**Exercise requirements**
Start with the line containing "A: The energy of formation is -1.7 eV." and write out each line through the end of the listing, exactly as given.

Supplied data Block Start

First-principles data

With PBE, we obtain for monoclinic Ge2 Si4 W3 in C2/m, #12 a lowest q = 0 optical phonon frequency ν_opt (minus sign if imaginary) of 107.3 1/cm.

Calculations on monoclinic C1 Ge5 Si5 Sn1 in Pm, #6 with r2SCAN yield an average DOS within approximately ±0.4 eV of the Fermi level of 0.096 states/eV per atom and an enthalpy of mixing ΔH_mix from the Pm end members SnSi5Ge6 and SnSi5C6 of 184.0 meV atom⁻¹.

Calculations on the (100) surface of Th2S3-type Ti2O3 in Pnma (11.7 Å film) with SevenNet-l3i5 (machine-learned potential) yield an E_surf of 1.20 J/m2.

Calculations on orthorhombic ordered Mg0.25Zn0.75O in Amm2, #38 with PET-OMAD-S (machine-learned potential) yield an average volume per atom of 12.4 A^3/atom.

Calculations on tetragonal ordered Mg0.5Cd0.5Se (110) in I-42d, #122 (film 17.0 angstroms in thickness) with r2SCAN (remark: doubtful: it includes the strain energy of another functional's geometry) yield an E_surf of 0.46 J/m2.

Calculations on 4H-silicon carbide (10-10) (8.0 Å thick hydrogen-passivated film) with PBE+D3 yield a VBM depth below vacuum of 5.07 eV.

With PBEsol, we obtain for monoclinic Au1 Cu3 Sn4 (010) in C2/m, #12 (film 8.4 angstroms in thickness) an average DOS within approximately ±0.2 eV of the Fermi level of 0.455 states/eV per atom.

With PBE, we obtain for the (010) surface of PdNiGe in Amm2 (11.1 Å film) an average DOS within approximately ±0.2 eV of the Fermi level of 0.400 states/eV per atom.

Calculations on γ′-Cu3Al (100) (film 8.5 angstroms in thickness) with PBE yield a WF of 4.77 eV.

Calculations on a sheet of 1T-SnSe2 in P-3m1 (4 layers) with PBEsol+D3(BJ) yield a cleavage energy of 0.68 J/m2.

With LDA, we obtain for the (100) surface of CoMnAs2 in Pmn21 (6.9 Å film) a WF of 4.80 eV.

With PBE0@PBE, we obtain for phenacite-type germanium nitride a calculated E_g^dir of 4.370 eV.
DFT results

According to r2SCAN meta-GGA, Sr3SeTe2 in P-3m1 has a K<sub>0</sub> of 38 GPa.

At the PET-OMat-S (machine-learned potential) level, MgY<sub>2</sub>Ag in P4mm, no. 99 (remark: without LO-TO splitting) shows an ω<sub>max</sub>(Γ) of 228 cm-1.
We ran r²SCAN+D3(BJ) on Sc2AsPS8 (P1) and found that its mean electron effective mass is 0.88 m_e. We ran DFT (LDA) on NbVO5 (P21/m) (remark: doubtful) and found that its mean electron effective mass is 1.04 m_e. When magnesium molybdate (C2/c) is calculated with r²SCAN+D3(BJ), the mean electron effective mass is 2.61 m_e. We ran MVS on a free-standing 2D crystal of Hf3TiS4Se4 (Cm) (number of layers: 2) and found that its mean electron effective mass is 0.56 m_e. When Li4CuNCl2 (Immm) is calculated with DFT-PBEsol (remark: doubtful), the mean electron effective mass is 0.46 m_e. When Ga3BP4 (Amm2) is calculated with DFT-r2SCAN, the mean electron effective mass is 0.32 m_e. We ran LAK on bismuth selenoiodide (P21/m) and found that its mean electron effective mass is 0.28 m_e. We ran DFT (LDA) on a free-standing 2D crystal of PbMn2Br6 (C2/m) (number of layers: 2) and found that its mean electron effective mass is 1.32 m_e. When a free-standing 2D crystal of Bi3Sb3S4Te5 (P1) (1 layer thick) is calculated with r²SCAN+D3(BJ), the mean electron effective mass is 0.16 m_e. When RbK2I3 (Immm) is calculated with DFT-PBEsol, the mean electron effective mass is 0.32 m_e. When Ta3TeI7 (P63mc) is calculated with rVV10, the mean electron effective mass is 0.88 m_e. When LaAgSe2O8 (P-3m1) is calculated with DFT-r2SCAN, the mean electron effective mass is 0.53 m_e. When a free-standing 2D crystal of hafnium disulfide (R-3m) (number of layers: 4) is calculated with DFT (LDA), the mean electron effective mass is 0.42 m_e. When SbVO4 (Pbcn) is calculated with DFT-PBEsol (remark: doubtful: two programs disagree under PBEsol), the mean electron effective mass is 1.47 m_e. We ran DFT-r2SCAN on HgMg2SeSTe (Cm) and found that its mean electron effective mass is 0.13 m_e. When Sr2ZnPAs (P21/m) is calculated with DFT-r2SCAN, the mean electron effective mass is 0.57 m_e.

formula  space group  case  theory  remark  result
InGaZnO4 (amorphous)  -  O atom (bonded to 1 In, 1 Ga and 1 Zn at 1.86 to 2.13 Å), defect-free, quenched sample 8  HSE06 on r2SCAN geometries  such values missed their lab check; a learned potential made the glass  C_Q(¹⁷O) -4.37 MHz
α-cristobalite SiO2(101) with a single-silanol density of 4.9 nm⁻²  -  band of the antisymmetric C-H stretch of CH3 bonded to In (4 modes per cell) at the reacting site after the step O-H* + InMe3 → O-InMe2* + CH4, 1.6 nm² cell  r2SCAN+rVV10  such values missed their lab check in r2SCAN+rVV10; the product may have lower forms  minimum harmonic wavenumber among the band's modes 3124 1/cm; maximum harmonic wavenumber among the band's modes 3143 1/cm
the Σ51 (117)[1-10] symmetric tilt grain boundary in fluorite CoSi2  -  -  DFT-PBEsol  not checked against measurements; may include another fault beside the boundary; a lower structure may exist; may depend on the cell's size  ideal work of separation 3.88 J/m^2
bare cubic TaN(100), distorted  -  C atom (bonded to O and 2 C) of intact adsorbed acetylacetone (enol), coverage 0.65 per nm²  r2SCAN on r2SCAN+rVV10 geometries  the thin slab distorts; the surface is metastable, as it has a lower form; at best metastable, as a reacted form is lower  ground-state Bader charge of C 0.61 e; QTAIM charge of C in the presence of the core hole, including the hole's charge -0.61 e; increase in the adsorbate's Bader electron population with the core hole (an overestimate of the charge transfer) 0.76
a shorted capacitor of wurtzite AlN (0001) between RuO2-ended SrRuO3(001) electrodes  -  8 cation planes thick, cubic perovskite SrRuO3 strained to fit the film, single domain  RPBE on r2SCAN+rVV10 geometries  the same calculation in r2SCAN+rVV10 missed its lab check; an electrode reconstructed; an interface reacted; sensitive to spin; includes any change in the interface's bonding  Δφ_Bn on switching P from pointing toward the electrode to pointing away from it 0.79 eV
adsorbed SiCl on the (111) surface of rhodium  -  1.01 nm² cell  RPBE//rev-vdW-DF2  at best metastable in rev-vdW-DF2; may be far too high, as forms that rebuild the surface were set aside  adsorbate formation energy, averaged over all adsorbates at 10.9/nm², with respect to SiH4(g), HCl(g) and H2(g) -1.28 eV
attack by HF(aq) on the SiON model cluster Si(NH2)3-OSiH3 with rupture of the Si–O bond  -  3 further explicit waters, etchant at 1 mol/L, associative path  B3LYP-D4/C-PCM  this method missed its lab check; probably overstates the barrier, as another protonated group would leave first  Gibbs free energy increase at 25 °C between the two points that define the ωB97M-V barrier 63.7 kJ/mol
wurtzite ZnO  P63mc  Rh on Zn's site  DD-RSH-CAM  -  nearest-neighbour Rh–O distance, charge state +3 1.80 angstrom; displacement of Rh from the lattice site in charge state +3 0.30 angstrom; nearest-neighbour Rh–O distance, charge state +2 1.87 angstrom; displacement of Rh from the lattice site in charge state +2 0.33 angstrom; nearest-neighbour Rh–O distance, charge state +1 2.01 angstrom; displacement of Rh from the lattice site in charge state +1 0.03 angstrom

First-principles data

r²SCAN+rVV10 gives Ru(10-10)/Cs2P3(111) (remark: this method failed a lab check: work of separation) a work of separation of 1.66 J/m².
Computed values

pristine tungsten (100) surface, one impact of a neutral 15 eV He atom, incident along the normal, on a line that passes 1.86 Å from W at the top and 1.99 Å from W at the top, slab at 0 K, at the moment of the greatest force on the projectile by r2SCAN molecular dynamics (remark: one trajectory, not a mean) -> force on the projectile 45.6 eV/Å, distance from the projectile to the nearest W atom 1.15 Å, depth of the projectile (below the host's highest atom, negative above it) 1.22 Å, kinetic energy of the projectile 0.26 eV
Calculations on Co3Pt5 (P4/mmm) with DFT (PBEsol) yield a lowest optical phonon at the zone centre (negative if imaginary) of 54.28 cm⁻¹.
With PET-MAD-S 1.6 (machine-learned potential), we obtain for Pb2AgCuS2F2 (P-4m2) a lowest optical phonon at the zone centre (negative if imaginary) of -96.42 cm⁻¹.
Calculations on FePt2Ni4 (C2/m) with PET-OMat-S (machine-learned potential) yield a lowest optical phonon at the zone centre (negative if imaginary) of 94.70 cm⁻¹.
With SevenNet-l3i5 (machine-learned potential), we obtain for TiAg5 (Cmmm) a lowest optical phonon at the zone centre (negative if imaginary) of 88.76 cm⁻¹.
DFT results

Q: What does r2SCAN meta-GGA give for a (010) slab of KCNSe (space group Pbcm, No. 57) (13.4 Å thick layer)?
A: The γ_surf is 0.2 J m-2.

Q: What does r2SCAN meta-GGA give for a (110) slab of Zr2Co2Sn (space group Cmmm, No. 65) (7.4 Å thick layer)?
A: The mean nearest-neighbour (NN) spacing is 2.525 Å, the vertical distance between the film's topmost and bottommost nuclei is 5.944 Å and the shortest interatomic distance is 2.446 Å.

Q: What does BEEF-vdW give for the (010) surface of LaYIrGa (space group Amm2) (10.4 Å film)?
A: The density of states N(E) averaged over approximately EF ± 0.2 eV is 0.891 states/eV per atom.

Task: estimate the HSE06 hybrid DFT result for a Co dopant on a Nb site in NbTe4 (space group C2/c, No. 15) (on 1 of 6 sublattice sites) (remark: doubtful: it includes the strain energy of another functional's geometry).
Answer: energy of substitution 2.0 eV

Q: What does HSE06 hybrid DFT give for the (10-10) surface of Cu5In (space group P-62m) (4.0 Å film)?
A: The density of states N(E) averaged over approximately EF ± 0.2 eV is 0.281 states/eV per atom.

Task: estimate the rev-vdW-DF2 result for Sn3PtS8 (space group P2/m).
Answer: hole effective mass mh* harmonically averaged over directions 0.621 mₑ

Task: estimate the HSE06 hybrid DFT result for Ca2PtP (space group Amm2).
Answer: calculated energy band gap 0.0 eV

Q: What does HSE06 hybrid DFT give for a (010) slab of Bi3AsSe3 (space group P2_1/m, No. 11) (8.4 Å thick layer)?
A: The calculated min. direct gap is 0.996 eV.

Q: What does MACE-MPA-0 (machine-learned potential) give for ordered Cu2GeTe2.5Se0.5 (space group P1, No. 1)?
A: The E_f is -0.1 eV atom⁻¹.

Q: What does r2SCAN meta-GGA give for a neutral interstitial O atom in B5PAs2Sb2 (space group Imm2, No. 44) (50-atom host supercell, chemical potentials taken from the elemental phases)?
A: The energy of formation is -1.7 eV.

Q: What does DFT (PBEsol) give for S substituting for N (3-fold site) in Hf3N2O3 (space group Cmc21) (1 in 8)?
A: The energy of substitution is 1.8 eV.

Task: estimate the HSE06+D3(BJ) result for Cl substituting for Te in 1T-TiTe2 (space group P-3m1) (1 in 18) (remark: doubtful: it includes the strain energy of another functional's geometry).
Answer: energy of substitution -0.8 eV

Task: estimate the r2SCAN meta-GGA result for a Co dopant on a Rh site in LaRhSn2 (space group R-3m, No. 166) (on 1 of 8 sublattice sites).
Answer: unit-cell edge length a 4.480 Å, length of lattice vector c 16.90 Å, average nearest-neighbor distance at the 6-coordinate dopant site 2.671 Å and volume change per atom -0.445 %

Task: estimate the DFT-LDA result for Al5GaSi6P6 (space group Cm).
Answer: calculated energy band gap 1.1 eV

Task: estimate the optPBE-vdW result for Be3ZnTe2S2 (space group Cmm2, No. 35).
Answer: calculated energy band gap 1.5 eV

Task: estimate the r2SCAN+SOC result for Ta5In (space group C2/m, No. 12).
Answer: density of states N(E) averaged over approximately EF ± 0.4 eV 0.821 states/eV per atom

Supplied data Block End

**Task answer**
A: The energy of formation is -1.7 eV.

Q: What does DFT (PBEsol) give for S substituting for N (3-fold site) in Hf3N2O3 (space group Cmc21) (1 in 8)?
A: The energy of substitution is 1.8 eV.

Task: estimate the HSE06+D3(BJ) result for Cl substituting for Te in 1T-TiTe2 (space group P-3m1) (1 in 18) (remark: doubtful: it includes the strain energy of another functional's geometry).
Answer: energy of substitution -0.8 eV

Task: estimate the r2SCAN meta-GGA result for a Co dopant on a Rh site in LaRhSn2 (space group R-3m, No. 166) (on 1 of 8 sublattice sites).
Answer: unit-cell edge length a 4.480 Å, length of lattice vector c 16.90 Å, average nearest-neighbor distance at the 6-coordinate dopant site 2.671 Å and volume change per atom -0.445 %

Task: estimate the DFT-LDA result for Al5GaSi6P6 (space group Cm).
Answer: calculated energy band gap 1.1 eV

Task: estimate the optPBE-vdW result for Be3ZnTe2S2 (space group Cmm2, No. 35).
Answer: calculated energy band gap 1.5 eV

Task: estimate the r2SCAN+SOC result for Ta5In (space group C2/m, No. 12).
Answer: density of states N(E) averaged over approximately EF ± 0.4 eV 0.821 states/eV per atom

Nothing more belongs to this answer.